Exercise prompt
When the word "energy" appears in a line of the data below, list that line.

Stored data
Simulation summary

Task: estimate the PBE result for Ba2ZrTiO6 (P4mm) (-1.2% biaxial strain in the (001) plane).
Answer: E(ε) − E(0) 3.212 meV per atom and mean biaxial stress (tension positive) -2.861 GPa

Task: estimate the r2SCAN+rVV10 result for cubic strontium titanate (Pm-3m) (-0.8% uniaxial strain parallel to [110]).
Answer: E(ε) − E(0) 0.804 meV per atom and σ (uniaxial, tension positive) -2.487 GPa

Q: What does PET-OMat-S (machine-learned potential) give for tetragonal rutile tin dioxide (-3% strain along the [001] axis, no transverse cell relaxation)?
A: The E(ε) − E(0) is 14.05 meV per atom and the σ (uniaxial, tension positive) is -12.18 GPa.

Q: What does PBE give for SnGeSb2Te5 (Cm) (+1% uniaxial strain parallel to [001])?
A: The E(ε) − E(0) is 0.245 meV per atom and the σ (uniaxial, tension positive) is 0.337 GPa.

According to DFT (PBEsol), BaSrTiSnO6 (100) in I-4 (film thickness 8.5 Å) has a calculated bandgap energy of 2.30 eV.
According to r2SCAN meta-GGA, SrAgNiAs2 (100) in I-4m2 (film thickness 4.3 Å) has a calculated bandgap energy of 0.00 eV.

Simulation summary

Within PBEsol, P substituting for Se in Tl3NbS2Se2 (space group Fmm2) (under -2.4% of biaxial strain in the (001) plane (on the ordered crystal's own axes), 12.5% P) is found to have a cell length a of 10.21 angstrom, a b lattice parameter of 10.97 angstrom, a c-axis lattice parameter of 7.761 angstrom, a mean separation between the doped site and its nearest neighbour (NN) of 2.381 angstrom and a volumetric strain based on volume per atom of -1.088 %. Within PBEsol, the (10-10) face of Ti2NCl (space group P-3m1) (10.5 Å thick layer) is found to have an average nearest-neighbor distance of 2.130 angstrom, a film thickness t from the outermost nuclear positions of 10.59 angstrom and a shortest interatomic distance of 2.003 angstrom.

Computed values

Formula  Symmetry  Case  Method  Remark  Transverse ordinary magnetoresistance Δρ/ρ0 (three-axis mean, B × mean free path = 100 T·nm) [%]  Transverse ordinary magnetoresistance Δρ/ρ0 (three-axis mean, B × mean free path = 1000 T·nm) [%]  Longitudinal orbital magnetoresistance Δρ/ρ at Bℓ = 100 T nm, averaged over three axes [%]  Longitudinal orbital magnetoresistance Δρ/ρ at Bℓ = 1000 T nm, averaged over three axes [%]
tetragonal Pd5AgP  P4/mmm, tetragonal  r2SCAN structure  r2SCAN + Boltzmann transport with a constant mean free path  not checked against measurements  1.4  54  0.37  8.4
orthorhombic BaPb  Cmcm, orthorhombic  r2SCAN structure, axes c < a < b  PBEsol + Boltzmann transport with a constant mean free path  not checked against measurements  1.3  71  0.39  8.4
tetragonal La3Ta2N6  I4/mmm, tetragonal  r2SCAN structure  r2SCAN + SOC + Boltzmann transport with a constant mean free path  not checked against measurements  1.1  47  0.35  7.0
orthorhombic Y3Os8B6  Fmmm, orthorhombic  r2SCAN structure, axes a < b < c  HSE06 + Boltzmann transport with a constant mean free path  not checked against measurements  2.6  61  1.2  22
orthorhombic Nb3B4  Immm, orthorhombic  r2SCAN structure, axes a < b < c  HSE06 + Boltzmann transport with a constant mean free path  not checked against measurements  1.7  39  0.96  18
bcc barium  -  r2SCAN structure  PBEsol + Boltzmann transport with a constant mean free path  not checked against measurements; the structure isn't fully relaxed  0.70  38  0.52  19
hexagonal Lu3NiGa5  P-62m, hexagonal  r2SCAN structure  r2SCAN + Boltzmann transport with a constant mean free path  not checked against measurements  2.5  70  0.99  18
tetragonal LaCu2Ge2  I4/mmm, tetragonal  r2SCAN structure  PBEsol + Boltzmann transport with a constant mean free path  not checked against measurements  1.0  29  0.60  19
cubic Ta3Ni2Si  Fd-3m, cubic  r2SCAN structure  HSE06 + Boltzmann transport with a constant mean free path  not checked against measurements  5.8  110  3.8  44
orthorhombic YCd3  Cmcm, orthorhombic  r2SCAN structure, axes c < a < b  LAK + Boltzmann transport with a constant mean free path  not checked against measurements  2.1  56  0.91  17
MgGa2  P63/mmc  r2SCAN structure  r2SCAN + SOC + Boltzmann transport with a constant mean free path  not checked against measurements  2.0  58  0.53  11
hexagonal LiCaPb  P-6m2, hexagonal  r2SCAN structure  r2SCAN + Boltzmann transport with a constant mean free path  not checked against measurements  1.3  36  0.27  3.2
orthorhombic LaPd  Cmcm, orthorhombic  r2SCAN structure, axes a < c < b  PBEsol + Boltzmann transport with a constant mean free path  not checked against measurements  1.3  30  0.72  18
YNiAl  P-62m  r2SCAN structure  HSE06 + Boltzmann transport with a constant mean free path  not checked against measurements  1.9  50  0.93  21
LuRe2  P63/mmc  r2SCAN structure  LAK + Boltzmann transport with a constant mean free path  not checked against measurements  1.7  44  0.64  10
rhombohedral La2CCl  R-3m, rhombohedral  r2SCAN structure  r2SCAN + SOC + Boltzmann transport with a constant mean free path  not checked against measurements  0.30  17  0.12  5.8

Answer box
According to DFT (PBEsol), BaSrTiSnO6 (100) in I-4 (film thickness 8.5 Å) has a calculated bandgap energy of 2.30 eV.
According to r2SCAN meta-GGA, SrAgNiAs2 (100) in I-4m2 (film thickness 4.3 Å) has a calculated bandgap energy of 0.00 eV.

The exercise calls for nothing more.